Entries follow. Give back exactly the lines starting at the one containing "MoSeS/MoTeSe vdW heterojunction" and ending at the one containing "hexagonal Nb3S4 (10-10)", and no other lines.

(Excerpts from a dataset)
::::::::::

First-principles data

compound  functional  remark  result
orthorhombic YCrO3 (100) contacted by orthorhombic TiSi (110)  r2SCAN+rVV10 with HSE06 band edges  this method failed a lab check: a barrier's change between two metals on one substrate  electron injection barrier 1.66 eV; hole injection barrier 2.77 eV
MoSeS/MoTeSe vdW heterojunction  r2SCAN+rVV10 with HSE06 band edges  this method failed a lab check: barrier for holes  barrier height for holes going from MoTeSe to MoSeS 0.496 eV
hexagonal Nb3S4 (10-10) deposited on tetragonal Cr5B3 (101)  r2SCAN+rVV10  -  work of separation per unit area 2.64 J/m2; minimum interfacial distance 2.00 Å; Φ(Nb3S4) − Φ(Cr5B3) -1.31 eV
NiSi on Si (111), with segregated Ir  r2SCAN with HSE06 band edges  this method failed its lab check  electron injection barrier 0.61 eV; hole injection barrier 0.51 eV
AlPO4/InGaAs2 interface  r2SCAN with hybrid band edges  a learned potential made the glass; this method failed its lab check  electron barrier height 4.843 eV; hole barrier height 3.701 eV
junction between Ga0.25In0.75As and Al0.125In0.875As, (001) orientation, at the in-plane lattice constant of GaSb  HSE06 + SOC  -  barrier height for electrons going from Ga0.25In0.75As to Al0.125In0.875As 0.156 eV; barrier height for holes going from Ga0.25In0.75As to Al0.125In0.875As 0.098 eV; theoretical energy gap of Ga0.25In0.75As 0.194 eV; theoretical energy gap of Al0.125In0.875As 0.448 eV
junction between β-AlGaO3 and β-Ga1.5Al0.5O3, (−201) orientation, at the in-plane lattice constant of β-AlGaO3  a dielectric-dependent hybrid + SOC  -  barrier height for electrons going from β-AlGaO3 to β-Ga1.5Al0.5O3 -0.518 eV; theoretical energy gap of β-AlGaO3 6.335 eV; theoretical energy gap of β-Ga1.5Al0.5O3 5.650 eV
P-4m2 InGaP2(112) [zincblende (110)] on R-3m KPrS2(10-14)  r2SCAN+rVV10  -  work of separation per unit area 0.63 J/m2; minimum interfacial distance 2.44 Å; interface dipole (ID) 1.43 eV
RhGa on Si (100)  r²SCAN  -  specific interface energy γ_i 0.53 J/m2
crystalline Nb3Mg on amorphous HfO2 with 7 O/nm² between them  r2SCAN with HSE06 band edges  a learned potential made the glass; doubtful  hole injection barrier 4.406 eV
Ti5Si3 on Si (100), with segregated S  r2SCAN with HSE06 band edges  this method failed its lab check  electron injection barrier 0.22 eV; hole injection barrier 0.90 eV
NiAs-type RhTe (10-10) deposited on orthorhombic PdS2 (001)  r2SCAN+rVV10  this method failed a lab check: work of separation  work of separation per unit area 0.38 J/m2
LaC2 on GaN (000-1)  r²SCAN  -  specific interface energy γ_i 0.21 J/m2
face-centered cubic Pd (111) deposited on orthorhombic GeS (100)  r2SCAN+rVV10  -  minimum interfacial distance 2.37 Å; interface dipole (ID) 1.07 eV
trigonal SiO2 (01-11) contacted by delafossite PtCoO2 (0001)  r2SCAN+rVV10 with HSE06 band edges  this method failed a lab check: a barrier's change between two metals on one substrate  electron injection barrier 3.51 eV; hole injection barrier 4.36 eV
I-42d CdSnAs2(101) on I-42d AgAlTe2(101), fit 2  r2SCAN+rVV10 with HSE06 band edges  this method missed its lab check  barrier height for holes going from CdSnAs2 to AgAlTe2 0.63 eV; barrier height for electrons going from AgAlTe2 to CdSnAs2 -1.14 eV
t-HfO2 (100) contacted by orthorhombic Pd3S (001)  r2SCAN+rVV10 with HSE06 band edges  this method failed a lab check: a barrier's change between two metals on one substrate  electron injection barrier 2.71 eV; hole injection barrier 3.59 eV
cubic SrZrO3 (100) grown on TiO2 (100) [P42/mnm]  r2SCAN+rVV10 with HSE06 band edges  -  barrier height for holes going from SrZrO3 to TiO2 -0.56 eV; barrier height for electrons going from TiO2 to SrZrO3 0.92 eV
cubic Laves phase LuIr2 (100) deposited on tetragonal Sr2TiO4 (001)  r2SCAN+rVV10  -  minimum interfacial distance 1.99 Å; interface dipole (ID) 2.54 eV
orthorhombic RuSb2 (110) grown on trigonal Se (10-10)  r2SCAN+rVV10 with HSE06 band edges  -  barrier height for holes going from RuSb2 to Se 0.71 eV; barrier height for electrons going from Se to RuSb2 -0.34 eV
hexagonal Tm (10-10) deposited on anosovite-type Ta3N5 (110)  r2SCAN+rVV10  -  minimum interfacial distance 2.29 Å; interface dipole (ID) -0.59 eV
amorphous Ho0.7Si0.3O1.65 on GaN  r2SCAN with hybrid band edges  a learned potential made the glass; this method failed a lab check: barrier for electrons; 4f levels left out  electron barrier height 2.133 eV
largely disordered LuY on amorphous HfO2  r²SCAN  a learned potential made the glass; this method failed its lab check  effective metal work function 3.375 eV
Ir on 6H-SiC (0001)  r²SCAN  -  specific interface energy γ_i -0.06 J/m2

Computed values

## Fe₄CoGa₅ [P4/mmm], +1% biaxial strain in the (001) plane
PBEsol+DMFT results
max. long-lived d moment (PM state): 0.744 Bohr magnetons
instantaneous d-shell moment (maximum over sites): 1.829 Bohr magnetons
quasi-particle mass in units of the bare band mass: 1.829

## TiNi6Ge6 [P6/mmm]
PBEsol+DMFT results
max. long-lived d moment (PM state): 0.424 Bohr magnetons
instantaneous d-shell moment (maximum over sites): 1.653 Bohr magnetons
quasi-particle mass in units of the bare band mass: 1.331

## MnRuPtGa [R3m]
PBEsol+DMFT results
max. long-lived d moment (PM state): 3.698 Bohr magnetons
instantaneous d-shell moment (maximum over sites): 3.840 Bohr magnetons

## La₂Co₂Ge [R3̄m]
PBEsol+DMFT results
max. long-lived d moment (PM state): 0.146 Bohr magnetons
instantaneous d-shell moment (maximum over sites): 1.407 Bohr magnetons
quasi-particle mass in units of the bare band mass: 1.160

## MnZn₃Te₂Se₂ [Cmm2], on the lattice of MnNi3Te2Se2
PBEsol+DMFT results
max. long-lived d moment (PM state): 4.602 Bohr magnetons
instantaneous d-shell moment (maximum over sites): 4.647 Bohr magnetons

## Ti₃Pt₁₂Cu [P4/mmm], on the lattice of Mn3Pt12Cu
PBEsol+DMFT results
max. long-lived d moment (PM state): 0.046 Bohr magnetons
instantaneous d-shell moment (maximum over sites): 1.559 Bohr magnetons
quasi-particle mass in units of the bare band mass: 1.014

## CoPt2Fe [P4/mmm]
PBEsol+DMFT results
max. long-lived d moment (PM state): 2.544 Bohr magnetons
instantaneous d-shell moment (maximum over sites): 2.800 Bohr magnetons

## FeCo₄Cu₃ [Pmmm]
PBEsol+DMFT results
max. long-lived d moment (PM state): 2.191 Bohr magnetons
instantaneous d-shell moment (maximum over sites): 2.550 Bohr magnetons

## IrCo5Al2 [Amm2]
PBEsol+DMFT results
max. long-lived d moment (PM state): 0.684 Bohr magnetons
instantaneous d-shell moment (maximum over sites): 1.558 Bohr magnetons
quasi-particle mass in units of the bare band mass: 2.037

## RuCoSi [P4/nmm]
PBEsol+DMFT results
max. long-lived d moment (PM state): 0.294 Bohr magnetons
instantaneous d-shell moment (maximum over sites): 1.497 Bohr magnetons
quasi-particle mass in units of the bare band mass: 1.452

## Cr₂Se₃ [P3̄1c], +2% biaxial strain in the (0001) plane
PBEsol+DMFT results
max. long-lived d moment (PM state): 3.289 Bohr magnetons
instantaneous d-shell moment (maximum over sites): 3.515 Bohr magnetons

## ordered Ba₀.₅Ca₀.₅Mn₂As₂ [Pm]
PBEsol+DMFT results
max. long-lived d moment (PM state): 3.138 Bohr magnetons
instantaneous d-shell moment (maximum over sites): 3.393 Bohr magnetons

## TiAlO₃ [Pnma], -1.5% uniaxial strain along [010]
PBEsol+DMFT results
max. long-lived d moment (PM state): 0.969 Bohr magnetons
instantaneous d-shell moment (maximum over sites): 1.321 Bohr magnetons

## Y₂Ni₄AlSi₃ [P4̄m2], -0.8% biaxial strain in the (001) plane
PBEsol+DMFT results
max. long-lived d moment (PM state): 0.093 Bohr magnetons
instantaneous d-shell moment (maximum over sites): 1.002 Bohr magnetons
quasi-particle mass in units of the bare band mass: 1.146

## Cu3VO4 [I-42m]
PBEsol+DMFT results
max. long-lived d moment (PM state): 0.026 Bohr magnetons
instantaneous d-shell moment (maximum over sites): 1.593 Bohr magnetons

## TiAlMo5 [Fmm2]
PBEsol+DMFT results
max. long-lived d moment (PM state): 0.144 Bohr magnetons
instantaneous d-shell moment (maximum over sites): 1.759 Bohr magnetons
quasi-particle mass in units of the bare band mass: 1.129

## SrFeHgGa₂ [P4/mmm]
PBEsol+DMFT results
remark: not the ground state
max. long-lived d moment (PM state): 0.479 Bohr magnetons
instantaneous d-shell moment (maximum over sites): 1.812 Bohr magnetons
quasi-particle mass in units of the bare band mass: 1.407

## G-phase MnAl₁₂, -1.5% uniaxial strain along [111]
PBEsol+DMFT results
max. long-lived d moment (PM state): 0.231 Bohr magnetons
instantaneous d-shell moment (maximum over sites): 1.939 Bohr magnetons
quasi-particle mass in units of the bare band mass: 1.087

## W₄Mo₃ [R3̄m], -2.4% biaxial strain in the (0001) plane
PBEsol+DMFT results
max. long-lived d moment (PM state): 0.066 Bohr magnetons
instantaneous d-shell moment (maximum over sites): 1.725 Bohr magnetons
quasi-particle mass in units of the bare band mass: 1.041

## epsilon carbide (Fe₃C), -1.5% biaxial strain in the (0001) plane
PBEsol+DMFT results
max. long-lived d moment (PM state): 0.991 Bohr magnetons
instantaneous d-shell moment (maximum over sites): 2.011 Bohr magnetons
quasi-particle mass in units of the bare band mass: 2.371

## Ca₄Mn₃Zn [Pmm2]
PBEsol+DMFT results
max. long-lived d moment (PM state): 3.823 Bohr magnetons
instantaneous d-shell moment (maximum over sites): 3.869 Bohr magnetons

## IrPtCo₆Si₄ [Pm], -1% biaxial strain in the (001) plane
PBEsol+DMFT results
max. long-lived d moment (PM state): 0.349 Bohr magnetons
instantaneous d-shell moment (maximum over sites): 1.412 Bohr magnetons
quasi-particle mass in units of the bare band mass: 1.525

## Ta₃Pd₂ [I4/mmm], -3% biaxial strain in the (100) plane
PBEsol+DMFT results
max. long-lived d moment (PM state): 0.000 Bohr magnetons
instantaneous d-shell moment (maximum over sites): 0.800 Bohr magnetons
quasi-particle mass in units of the bare band mass: 1.007

## ferberite (FeWO4) [P2/c], +1.5% biaxial strain in the (001) plane
PBEsol+DMFT results
max. long-lived d moment (PM state): 3.803 Bohr magnetons
instantaneous d-shell moment (maximum over sites): 3.834 Bohr magnetons

## Co₆CdCu₂Si₃ [Cmmm]
PBEsol+DMFT results
max. long-lived d moment (PM state): 0.211 Bohr magnetons
instantaneous d-shell moment (maximum over sites): 1.348 Bohr magnetons
quasi-particle mass in units of the bare band mass: 1.478

## CoPt₅Zn₄ [P4/mmm], +1% biaxial strain in the (001) plane, other dimensions held
PBEsol+DMFT results
max. long-lived d moment (PM state): 1.881 Bohr magnetons
instantaneous d-shell moment (maximum over sites): 2.007 Bohr magnetons

## Ti₃VC₂P₂ [P6̄m2], P-6m2 order with 20% unlike pairs
PBEsol+DMFT results
max. long-lived d moment (PM state): 0.177 Bohr magnetons
instantaneous d-shell moment (maximum over sites): 1.785 Bohr magnetons
quasi-particle mass in units of the bare band mass: 1.138

## Ta₃TiC₂Ge₂ [P3m1]
PBEsol+DMFT results
max. long-lived d moment (PM state): 0.082 Bohr magnetons
instantaneous d-shell moment (maximum over sites): 1.563 Bohr magnetons
quasi-particle mass in units of the bare band mass: 1.037

## Fe6GaGe [P4/mmm]
PBEsol+DMFT results
max. long-lived d moment (PM state): 1.809 Bohr magnetons
instantaneous d-shell moment (maximum over sites): 2.341 Bohr magnetons

## LaMnSbO₆ [P312]
PBEsol+DMFT results
max. long-lived d moment (PM state): 2.973 Bohr magnetons
instantaneous d-shell moment (maximum over sites): 3.172 Bohr magnetons

## Li₂CrBr₄ [C2/m], +1.6% biaxial strain in the (010) plane
PBEsol+DMFT results
max. long-lived d moment (PM state): 3.994 Bohr magnetons
instantaneous d-shell moment (maximum over sites): 4.050 Bohr magnetons

## NiAs-type VS, at 7.5 GPa
PBEsol+DMFT results
max. long-lived d moment (PM state): 0.347 Bohr magnetons
instantaneous d-shell moment (maximum over sites): 1.915 Bohr magnetons
quasi-particle mass in units of the bare band mass: 1.415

::::::::::

§ **Exercise result**
MoSeS/MoTeSe vdW heterojunction  r2SCAN+rVV10 with HSE06 band edges  this method failed a lab check: barrier for holes  barrier height for holes going from MoTeSe to MoSeS 0.496 eV
hexagonal Nb3S4 (10-10) deposited on tetragonal Cr5B3 (101)  r2SCAN+rVV10  -  work of separation per unit area 2.64 J/m2; minimum interfacial distance 2.00 Å; Φ(Nb3S4) − Φ(Cr5B3) -1.31 eV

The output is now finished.